— Assigned task —
Check every line of the entries below for the word "uniaxially", and copy the ones that have it.

[Stored data entries]

════════════════════

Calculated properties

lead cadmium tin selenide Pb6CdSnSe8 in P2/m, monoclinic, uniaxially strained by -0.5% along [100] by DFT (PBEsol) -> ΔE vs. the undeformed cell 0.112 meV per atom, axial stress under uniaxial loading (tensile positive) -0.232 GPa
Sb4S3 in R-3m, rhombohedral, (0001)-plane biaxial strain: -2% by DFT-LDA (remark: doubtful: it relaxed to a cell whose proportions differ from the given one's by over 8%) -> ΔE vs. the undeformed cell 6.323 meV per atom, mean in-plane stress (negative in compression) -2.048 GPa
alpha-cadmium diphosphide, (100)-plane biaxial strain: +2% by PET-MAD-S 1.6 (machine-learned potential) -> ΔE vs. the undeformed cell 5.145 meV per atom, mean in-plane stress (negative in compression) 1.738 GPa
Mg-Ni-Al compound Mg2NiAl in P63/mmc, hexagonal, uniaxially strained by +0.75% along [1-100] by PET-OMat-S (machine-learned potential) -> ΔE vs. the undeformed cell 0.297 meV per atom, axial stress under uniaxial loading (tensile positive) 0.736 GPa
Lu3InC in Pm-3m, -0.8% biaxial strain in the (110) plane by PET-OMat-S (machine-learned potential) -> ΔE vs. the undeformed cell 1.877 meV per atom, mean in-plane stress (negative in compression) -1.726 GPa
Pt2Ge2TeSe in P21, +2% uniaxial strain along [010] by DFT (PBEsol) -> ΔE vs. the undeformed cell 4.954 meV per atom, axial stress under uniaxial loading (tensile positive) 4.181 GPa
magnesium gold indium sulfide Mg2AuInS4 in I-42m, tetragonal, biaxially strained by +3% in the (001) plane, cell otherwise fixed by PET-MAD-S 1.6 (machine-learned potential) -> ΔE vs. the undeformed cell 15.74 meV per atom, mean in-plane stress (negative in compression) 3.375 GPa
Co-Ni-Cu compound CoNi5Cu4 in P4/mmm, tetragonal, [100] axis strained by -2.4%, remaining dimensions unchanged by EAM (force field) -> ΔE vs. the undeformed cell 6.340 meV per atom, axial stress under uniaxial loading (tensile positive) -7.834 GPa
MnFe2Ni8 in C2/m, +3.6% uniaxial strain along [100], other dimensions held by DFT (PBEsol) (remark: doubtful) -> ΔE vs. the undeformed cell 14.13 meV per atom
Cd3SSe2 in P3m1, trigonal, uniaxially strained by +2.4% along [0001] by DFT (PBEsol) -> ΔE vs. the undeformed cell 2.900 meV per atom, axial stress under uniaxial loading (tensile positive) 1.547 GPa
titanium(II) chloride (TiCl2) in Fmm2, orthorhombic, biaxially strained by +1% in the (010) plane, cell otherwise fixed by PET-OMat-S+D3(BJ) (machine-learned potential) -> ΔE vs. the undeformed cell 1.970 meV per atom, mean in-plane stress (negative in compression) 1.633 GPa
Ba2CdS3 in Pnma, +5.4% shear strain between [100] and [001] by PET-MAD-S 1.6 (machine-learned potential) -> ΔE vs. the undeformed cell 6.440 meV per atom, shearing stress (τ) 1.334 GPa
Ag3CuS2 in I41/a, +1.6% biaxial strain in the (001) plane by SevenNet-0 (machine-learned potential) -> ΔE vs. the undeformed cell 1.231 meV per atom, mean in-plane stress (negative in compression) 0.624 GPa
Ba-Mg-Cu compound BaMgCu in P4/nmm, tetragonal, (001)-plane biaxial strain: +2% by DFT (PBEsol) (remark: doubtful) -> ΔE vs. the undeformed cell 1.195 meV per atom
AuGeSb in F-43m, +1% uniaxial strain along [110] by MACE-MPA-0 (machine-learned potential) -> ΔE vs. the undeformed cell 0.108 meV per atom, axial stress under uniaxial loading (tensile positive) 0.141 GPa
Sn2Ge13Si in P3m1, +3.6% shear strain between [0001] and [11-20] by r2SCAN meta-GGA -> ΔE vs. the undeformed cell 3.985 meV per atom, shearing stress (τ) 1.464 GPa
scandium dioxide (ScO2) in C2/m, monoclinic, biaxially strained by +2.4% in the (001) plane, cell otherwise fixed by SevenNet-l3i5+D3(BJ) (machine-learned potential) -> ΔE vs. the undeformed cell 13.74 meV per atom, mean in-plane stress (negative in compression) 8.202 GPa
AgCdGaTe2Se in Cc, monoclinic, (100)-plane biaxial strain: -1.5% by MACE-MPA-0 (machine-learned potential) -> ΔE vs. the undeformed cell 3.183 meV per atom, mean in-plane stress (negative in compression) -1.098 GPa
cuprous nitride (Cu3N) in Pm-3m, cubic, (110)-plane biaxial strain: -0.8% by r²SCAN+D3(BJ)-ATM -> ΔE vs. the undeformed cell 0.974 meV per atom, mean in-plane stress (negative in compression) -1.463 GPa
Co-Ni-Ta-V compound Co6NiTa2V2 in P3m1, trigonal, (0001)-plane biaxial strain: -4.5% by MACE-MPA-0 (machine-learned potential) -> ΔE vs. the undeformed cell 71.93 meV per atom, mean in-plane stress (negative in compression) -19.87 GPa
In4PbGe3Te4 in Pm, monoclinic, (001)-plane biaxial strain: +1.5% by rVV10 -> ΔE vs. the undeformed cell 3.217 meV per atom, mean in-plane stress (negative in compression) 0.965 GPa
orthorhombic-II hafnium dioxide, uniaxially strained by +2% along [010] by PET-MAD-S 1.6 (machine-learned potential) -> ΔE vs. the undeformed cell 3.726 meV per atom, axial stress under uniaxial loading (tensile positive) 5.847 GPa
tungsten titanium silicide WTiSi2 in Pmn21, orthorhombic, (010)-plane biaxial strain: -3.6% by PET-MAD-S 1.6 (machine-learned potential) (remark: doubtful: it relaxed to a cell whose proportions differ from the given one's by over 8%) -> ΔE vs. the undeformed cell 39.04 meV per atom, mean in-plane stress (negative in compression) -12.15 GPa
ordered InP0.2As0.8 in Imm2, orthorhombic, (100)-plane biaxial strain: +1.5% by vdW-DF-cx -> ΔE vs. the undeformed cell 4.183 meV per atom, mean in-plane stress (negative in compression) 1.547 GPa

════════════════════

— Written answer —
lead cadmium tin selenide Pb6CdSnSe8 in P2/m, monoclinic, uniaxially strained by -0.5% along [100] by DFT (PBEsol) -> ΔE vs. the undeformed cell 0.112 meV per atom, axial stress under uniaxial loading (tensile positive) -0.232 GPa
Mg-Ni-Al compound Mg2NiAl in P63/mmc, hexagonal, uniaxially strained by +0.75% along [1-100] by PET-OMat-S (machine-learned potential) -> ΔE vs. the undeformed cell 0.297 meV per atom, axial stress under uniaxial loading (tensile positive) 0.736 GPa
Cd3SSe2 in P3m1, trigonal, uniaxially strained by +2.4% along [0001] by DFT (PBEsol) -> ΔE vs. the undeformed cell 2.900 meV per atom, axial stress under uniaxial loading (tensile positive) 1.547 GPa
orthorhombic-II hafnium dioxide, uniaxially strained by +2% along [010] by PET-MAD-S 1.6 (machine-learned potential) -> ΔE vs. the undeformed cell 3.726 meV per atom, axial stress under uniaxial loading (tensile positive) 5.847 GPa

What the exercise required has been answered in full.